TASK TO COMPLETE:
Nothing in the data may be omitted; output it all verbatim.

::::::::::

Machine-learning estimates for real and hypothetical materials

C₄H₄BrKN₂O₃ (space group P2₁/c, monoclinic) by ML-r2SCAN+rVV10 => average electron effective mass 10 m_e
melt-quenched amorphous Si₀.₆₁La₀.₃Ca₀.₀₉OxNy (N/(N+O) = 0.71) by ML-r²SCAN (remark: a learned potential made the glass) => static relative permittivity 15
BaAlTe2O7 (space group Ama2), (010) surface, from the bulk band edges by ML-r²SCAN => VBM depth below vacuum 5.1 eV
melt-quenched amorphous ScOxNy (N/(N+O) = 0.36) by ML-r²SCAN (remark: a learned potential made the glass) => formation energy per atom (ΔE_f) -2.6 eV atom⁻¹
melt-quenched amorphous Al₀.₆₅Si₀.₃₅OxNy (N/(N+O) = 0.13) by ML-HSE06 (remark: a learned potential made the glass) => estimated E_g (with band tails) 4.6 eV
Na₄Si₆Se₇S₇ (space group P3̄1m, trigonal) by ML-r²SCAN => estimated energy band gap 2.8 eV
melt-quenched amorphous Ta₀.₇₁Al₀.₁₂Zn₀.₁₁In₀.₀₆O₂.₁₅₅ by ML-r2SCAN+rVV10 (remark: a learned potential made the glass) => modulus of elasticity in tension 96 GPa
TaYO₂ (space group Fd3̄m, cubic), (331) face by ML-r²SCAN => surface formation energy 1.1 J m⁻²
Al₂Nb₃Ta₃ (space group Pm3̄n, cubic), (100) face by ML-r²SCAN => vacuum work function 4.0 eV
indium(III) phosphide (space group F4̄3m, cubic), phosphorus antisite on the indium site by ML-r²SCAN (remark: further charges may be stable) => trap level E_t − E_v (0/+) 1.1 eV
ZrO2-terminated BaZrO₃(001) (cubic perovskite type) with an Ag(111) overlayer by ML-r2SCAN+rVV10 (remark: this method failed a lab check) => work of separation (WoS) 0.8 J m⁻²
In₀.₅Ga₀.₅As–In₀.₅Al₀.₃₁₂₅Ga₀.₁₈₇₅As₀.₈₁₂₅P₀.₁₈₇₅ heterointerface on AlP₀.₃₇₅Sb₀.₆₂₅(110) by ML-HSE06 + spin-orbit coupling (remark: this method failed a lab check) => conduction band lineup (In₀.₅Al₀.₃₁₂₅Ga₀.₁₈₇₅As₀.₈₁₂₅P₀.₁₈₇₅ measured from In₀.₅Ga₀.₅As) 0.3 eV
LiGdC₂O₆ (space group C2/c, monoclinic), (010) face by ML-r²SCAN => VBM depth below vacuum 7.0 eV
Pnma NiGe(101) on Cmc21 Ca3Ti2O7(100) by ML-r2SCAN+rVV10 (remark: this method failed a lab check) => work of interfacial separation 1.1 J m⁻²
melt-quenched amorphous Al₀.₄₂Hf₀.₂₈Si₀.₂₅Zr₀.₀₅O₁.₇₉ by ML-r2SCAN with HSE06's shift (remark: a learned potential made the glass; this method failed a lab check) => estimated E_g (Tauc) 5.8 eV
InKGe₄Se₆S₄ (space group C222₁, orthorhombic), Inᵢ migration, ion charge: 1, path: the easiest by ML-r2SCAN on a learned potential's paths => migration barrier 0.7 eV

::::::::::

SOLVED PROBLEM:
Machine-learning estimates for real and hypothetical materials

C₄H₄BrKN₂O₃ (space group P2₁/c, monoclinic) by ML-r2SCAN+rVV10 => average electron effective mass 10 m_e
melt-quenched amorphous Si₀.₆₁La₀.₃Ca₀.₀₉OxNy (N/(N+O) = 0.71) by ML-r²SCAN (remark: a learned potential made the glass) => static relative permittivity 15
BaAlTe2O7 (space group Ama2), (010) surface, from the bulk band edges by ML-r²SCAN => VBM depth below vacuum 5.1 eV
melt-quenched amorphous ScOxNy (N/(N+O) = 0.36) by ML-r²SCAN (remark: a learned potential made the glass) => formation energy per atom (ΔE_f) -2.6 eV atom⁻¹
melt-quenched amorphous Al₀.₆₅Si₀.₃₅OxNy (N/(N+O) = 0.13) by ML-HSE06 (remark: a learned potential made the glass) => estimated E_g (with band tails) 4.6 eV
Na₄Si₆Se₇S₇ (space group P3̄1m, trigonal) by ML-r²SCAN => estimated energy band gap 2.8 eV
melt-quenched amorphous Ta₀.₇₁Al₀.₁₂Zn₀.₁₁In₀.₀₆O₂.₁₅₅ by ML-r2SCAN+rVV10 (remark: a learned potential made the glass) => modulus of elasticity in tension 96 GPa
TaYO₂ (space group Fd3̄m, cubic), (331) face by ML-r²SCAN => surface formation energy 1.1 J m⁻²
Al₂Nb₃Ta₃ (space group Pm3̄n, cubic), (100) face by ML-r²SCAN => vacuum work function 4.0 eV
indium(III) phosphide (space group F4̄3m, cubic), phosphorus antisite on the indium site by ML-r²SCAN (remark: further charges may be stable) => trap level E_t − E_v (0/+) 1.1 eV
ZrO2-terminated BaZrO₃(001) (cubic perovskite type) with an Ag(111) overlayer by ML-r2SCAN+rVV10 (remark: this method failed a lab check) => work of separation (WoS) 0.8 J m⁻²
In₀.₅Ga₀.₅As–In₀.₅Al₀.₃₁₂₅Ga₀.₁₈₇₅As₀.₈₁₂₅P₀.₁₈₇₅ heterointerface on AlP₀.₃₇₅Sb₀.₆₂₅(110) by ML-HSE06 + spin-orbit coupling (remark: this method failed a lab check) => conduction band lineup (In₀.₅Al₀.₃₁₂₅Ga₀.₁₈₇₅As₀.₈₁₂₅P₀.₁₈₇₅ measured from In₀.₅Ga₀.₅As) 0.3 eV
LiGdC₂O₆ (space group C2/c, monoclinic), (010) face by ML-r²SCAN => VBM depth below vacuum 7.0 eV
Pnma NiGe(101) on Cmc21 Ca3Ti2O7(100) by ML-r2SCAN+rVV10 (remark: this method failed a lab check) => work of interfacial separation 1.1 J m⁻²
melt-quenched amorphous Al₀.₄₂Hf₀.₂₈Si₀.₂₅Zr₀.₀₅O₁.₇₉ by ML-r2SCAN with HSE06's shift (remark: a learned potential made the glass; this method failed a lab check) => estimated E_g (Tauc) 5.8 eV
InKGe₄Se₆S₄ (space group C222₁, orthorhombic), Inᵢ migration, ion charge: 1, path: the easiest by ML-r2SCAN on a learned potential's paths => migration barrier 0.7 eV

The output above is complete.